EXERCISE OBJECTIVE » The response must consist of the lines below from the one with "W 13.198 -0.001 8.23" through the one with "Se 1.649 10.479 9.895", exactly as they appear and with both ends kept.

______

Relaxed structures from a DFT study of an adatom of Sb on free-standing monolayer 2H-WSe2

They can include metastable forms and reference structures, such as a clean host or a free molecule. Learned potentials proposed many of the starting structures, and made any amorphous part.

A slab (SbSe72W36, charge +2, net moment 1 μB), relaxed in r2SCAN+rVV10:
109
Lattice="19.7951 0 0 -9.8975 17.143 0 0 0 19" pbc="T T F"
Se 3.308 1.909 6.827
Se 6.603 1.907 6.811
Se 9.902 1.906 6.801
Se 13.199 1.909 6.81
Se 16.494 1.912 6.827
Se -1.657 4.747 6.843
Se 1.652 4.756 6.839
Se 4.954 4.764 6.812
Se 8.254 4.765 6.799
Se 11.551 4.765 6.802
Se 14.848 4.763 6.821
Se -3.301 7.615 6.82
Se -0.004 7.604 6.829
Se 3.299 7.617 6.813
Se 6.602 7.62 6.802
Se 9.902 7.62 6.802
Se 13.197 7.619 6.81
Se -4.952 10.475 6.82
Se -1.655 10.472 6.817
Se 1.647 10.473 6.81
Se 4.951 10.477 6.806
Se 8.252 10.474 6.81
Se 11.548 10.476 6.821
Se -6.612 13.333 6.841
Se -3.313 13.336 6.828
Se -0.004 13.332 6.809
Se 3.301 13.334 6.807
Se 6.607 13.336 6.821
Se 9.901 13.326 6.826
Se -4.952 16.195 6.835
Se -1.649 16.191 6.811
Se 1.653 16.192 6.805
Se 4.957 16.196 6.822
Se 8.257 16.196 6.841
Se -0.001 1.906 6.895
Se -8.25 16.188 6.893
W 3.335 0.039 8.519
W 6.608 0.006 8.486
W 9.902 0.003 8.472
W 13.195 0.005 8.478
W 16.496 0.013 8.5
W 1.701 2.866 8.521
W 4.97 2.868 8.488
W 8.257 2.862 8.47
W 11.547 2.862 8.471
W 14.834 2.859 8.492
W 18.095 2.86 8.525
W 0 5.702 8.507
W 3.31 5.718 8.488
W 6.608 5.718 8.471
W 9.901 5.715 8.468
W 13.192 5.717 8.478
W 16.489 5.719 8.497
W -1.654 8.569 8.488
W 1.652 8.571 8.481
W 4.954 8.572 8.473
W 8.252 8.567 8.471
W 11.547 8.566 8.478
W 14.842 8.568 8.484
W -3.302 11.425 8.487
W -0.001 11.427 8.478
W 3.3 11.428 8.473
W 6.601 11.423 8.478
W 9.892 11.417 8.492
W 13.198 11.42 8.496
W 11.525 14.236 8.522
W -4.959 14.292 8.505
W -1.648 14.287 8.48
W 1.65 14.287 8.472
W 4.947 14.284 8.481
W 8.259 14.278 8.5
W 9.87 17.128 8.533
Se 6.625 1.915 10.149
Se 9.902 1.907 10.138
Se 13.178 1.905 10.148
Se 4.972 4.778 10.149
Se 8.257 4.766 10.137
Se 11.542 4.763 10.141
Se 3.308 7.63 10.147
Se 6.603 7.62 10.139
Se 9.896 7.613 10.141
Se 13.191 7.616 10.149
Se 1.651 10.479 10.143
Se 4.947 10.474 10.141
Se 8.239 10.458 10.148
Se 0.003 13.333 10.143
Se 3.294 13.331 10.142
Se 6.588 13.32 10.149
Se -1.634 16.193 10.146
Se 1.648 16.19 10.14
Se 4.934 16.188 10.148
Se 3.351 1.932 10.189
Se 16.451 1.906 10.181
Se 0.03 1.959 10.175
Se -1.67 4.784 10.175
Se 1.672 4.79 10.172
Se 14.829 4.769 10.156
Se -3.306 7.628 10.157
Se 0.002 7.626 10.155
Se -4.944 10.466 10.157
Se -1.646 10.478 10.151
Se 11.545 10.458 10.155
Se -6.588 13.304 10.173
Se -3.292 13.331 10.153
Se 9.877 13.294 10.182
Se -8.185 16.185 10.167
Se -4.911 16.194 10.171
Se 8.203 16.165 10.178
Sb 0.704 0.393 12.201

A slab (SbSe72W36, charge +2, net moment 1 μB), relaxed in r2SCAN+rVV10:
109
Lattice="19.7951 0 0 -9.8975 17.143 0 0 0 19" pbc="T T F"
Se -0.002 1.911 6.566
Se 3.303 1.91 6.565
Se 6.599 1.908 6.569
Se 9.901 1.906 6.561
Se 13.195 1.904 6.561
Se 16.495 1.908 6.569
Se -1.653 4.761 6.564
Se 1.649 4.76 6.572
Se 4.954 4.763 6.565
Se 8.248 4.761 6.56
Se 11.547 4.765 6.559
Se 14.848 4.762 6.56
Se -3.3 7.621 6.561
Se 0.003 7.618 6.561
Se 3.299 7.617 6.561
Se 6.598 7.622 6.56
Se 9.901 7.619 6.56
Se 13.195 7.617 6.561
Se -4.947 10.475 6.565
Se -1.652 10.476 6.561
Se 1.649 10.479 6.56
Se 4.953 10.477 6.561
Se 8.248 10.473 6.565
Se 11.547 10.478 6.566
Se -6.596 13.325 6.567
Se -3.303 13.338 6.569
Se 0.001 13.335 6.562
Se 3.3 13.333 6.562
Se 6.601 13.339 6.57
Se 9.897 13.326 6.565
Se -8.248 16.193 6.618
Se -4.939 16.192 6.568
Se -1.649 16.191 6.564
Se 1.649 16.194 6.561
Se 4.95 16.193 6.563
Se 8.24 16.191 6.568
W 3.345 0.027 8.243
W 6.608 0.003 8.237
W 9.897 0.001 8.23
W 13.198 -0.001 8.23
W 16.49 0.002 8.237
W 19.748 0.028 8.243
W -1.648 2.862 8.237
W 1.652 2.852 8.241
W 4.948 2.862 8.237
W 8.254 2.859 8.231
W 11.549 2.862 8.228
W 14.84 2.861 8.231
W -3.3 5.718 8.229
W -0.007 5.716 8.232
W 3.305 5.715 8.232
W 6.604 5.719 8.229
W 9.896 5.714 8.227
W 13.198 5.711 8.227
W -1.648 8.569 8.228
W 1.652 8.575 8.228
W 4.946 8.572 8.228
W 8.251 8.565 8.229
W 11.548 8.572 8.23
W 14.844 8.568 8.229
W -6.594 11.421 8.237
W -3.298 11.431 8.232
W -0.003 11.428 8.228
W 3.302 11.426 8.228
W 6.6 11.43 8.231
W 9.894 11.425 8.236
W 11.548 14.236 8.242
W -4.955 14.287 8.241
W -1.647 14.287 8.232
W 1.651 14.291 8.229
W 4.945 14.29 8.232
W 8.256 14.286 8.241
Se -8.248 16.193 9.824
Se -0.007 1.925 9.914
Se 3.309 1.923 9.915
Se 6.607 1.913 9.901
Se 9.904 1.907 9.896
Se 13.193 1.905 9.897
Se 16.487 1.913 9.9
Se -1.656 4.77 9.901
Se 1.649 4.77 9.897
Se 4.957 4.771 9.9
Se 8.25 4.763 9.897
Se 11.547 4.765 9.895
Se 14.846 4.765 9.897
Se -3.299 7.622 9.896
Se 0.003 7.622 9.896
Se 3.299 7.621 9.897
Se 6.598 7.622 9.896
Se 9.9 7.616 9.896
Se 13.196 7.614 9.896
Se -4.942 10.468 9.899
Se -1.649 10.474 9.897
Se 1.649 10.479 9.895
Se 4.95 10.475 9.897
Se 8.243 10.466 9.898
Se 11.547 10.468 9.901
Se -6.588 13.314 9.912
Se -3.294 13.333 9.9
Se 0.005 13.333 9.896
Se 3.297 13.331 9.896
Se 6.593 13.333 9.899
Se 9.889 13.315 9.914
Se -4.925 16.19 9.912
Se -1.64 16.19 9.901
Se 1.649 16.194 9.897
Se 4.941 16.191 9.902
Se 8.226 16.188 9.912
Sb -8.249 16.203 12.441

A slab (SbSe72W36, net moment 1 μB), relaxed in r2SCAN+rVV10:
109
Lattice="19.7951 0 0 -9.8975 17.143 0 0 0 19" pbc="T T F"
Se -0.004 1.917 6.587
Se 3.304 1.915 6.591
Se 6.599 1.904 6.605
Se 9.898 1.904 6.603
Se 13.196 1.904 6.603
Se 16.495 1.904 6.603
Se -1.65 4.765 6.603
Se 1.65 4.761 6.608
Se 4.95 4.765 6.604
Se 8.248 4.762 6.604
Se 11.547 4.762 6.605
Se 14.846 4.762 6.603
Se -3.298 7.619 6.607
Se 0.001 7.62 6.607
Se 3.299 7.62 6.608
Se 6.598 7.619 6.608
Se 9.897 7.619 6.605
Se 13.197 7.618 6.605
Se -4.946 10.473 6.605
Se -1.649 10.476 6.608
Se 1.65 10.476 6.609
Se 4.949 10.476 6.608
Se 8.246 10.473 6.605
Se 11.547 10.477 6.608
Se -6.593 13.327 6.596
Se -3.301 13.333 6.611
Se 0 13.332 6.607
Se 3.299 13.332 6.607
Se 6.6 13.332 6.61
Se 9.893 13.327 6.598
Se -8.247 16.188 6.628
Se -4.937 16.186 6.586
Se -1.646 16.189 6.604
Se 1.65 16.189 6.606
Se 4.945 16.189 6.603
Se 8.235 16.185 6.583
W 19.751 0.018 8.247
W 3.343 0.015 8.254
W 9.898 0 8.27
W 13.197 0.001 8.269
W 1.649 2.846 8.265
W -1.647 2.859 8.266
W 4.947 2.86 8.268
W 8.25 2.857 8.269
W 11.547 2.856 8.269
W 14.845 2.857 8.268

______

EXERCISE OUTPUT »
W 13.198 -0.001 8.23
W 16.49 0.002 8.237
W 19.748 0.028 8.243
W -1.648 2.862 8.237
W 1.652 2.852 8.241
W 4.948 2.862 8.237
W 8.254 2.859 8.231
W 11.549 2.862 8.228
W 14.84 2.861 8.231
W -3.3 5.718 8.229
W -0.007 5.716 8.232
W 3.305 5.715 8.232
W 6.604 5.719 8.229
W 9.896 5.714 8.227
W 13.198 5.711 8.227
W -1.648 8.569 8.228
W 1.652 8.575 8.228
W 4.946 8.572 8.228
W 8.251 8.565 8.229
W 11.548 8.572 8.23
W 14.844 8.568 8.229
W -6.594 11.421 8.237
W -3.298 11.431 8.232
W -0.003 11.428 8.228
W 3.302 11.426 8.228
W 6.6 11.43 8.231
W 9.894 11.425 8.236
W 11.548 14.236 8.242
W -4.955 14.287 8.241
W -1.647 14.287 8.232
W 1.651 14.291 8.229
W 4.945 14.29 8.232
W 8.256 14.286 8.241
Se -8.248 16.193 9.824
Se -0.007 1.925 9.914
Se 3.309 1.923 9.915
Se 6.607 1.913 9.901
Se 9.904 1.907 9.896
Se 13.193 1.905 9.897
Se 16.487 1.913 9.9
Se -1.656 4.77 9.901
Se 1.649 4.77 9.897
Se 4.957 4.771 9.9
Se 8.25 4.763 9.897
Se 11.547 4.765 9.895
Se 14.846 4.765 9.897
Se -3.299 7.622 9.896
Se 0.003 7.622 9.896
Se 3.299 7.621 9.897
Se 6.598 7.622 9.896
Se 9.9 7.616 9.896
Se 13.196 7.614 9.896
Se -4.942 10.468 9.899
Se -1.649 10.474 9.897
Se 1.649 10.479 9.895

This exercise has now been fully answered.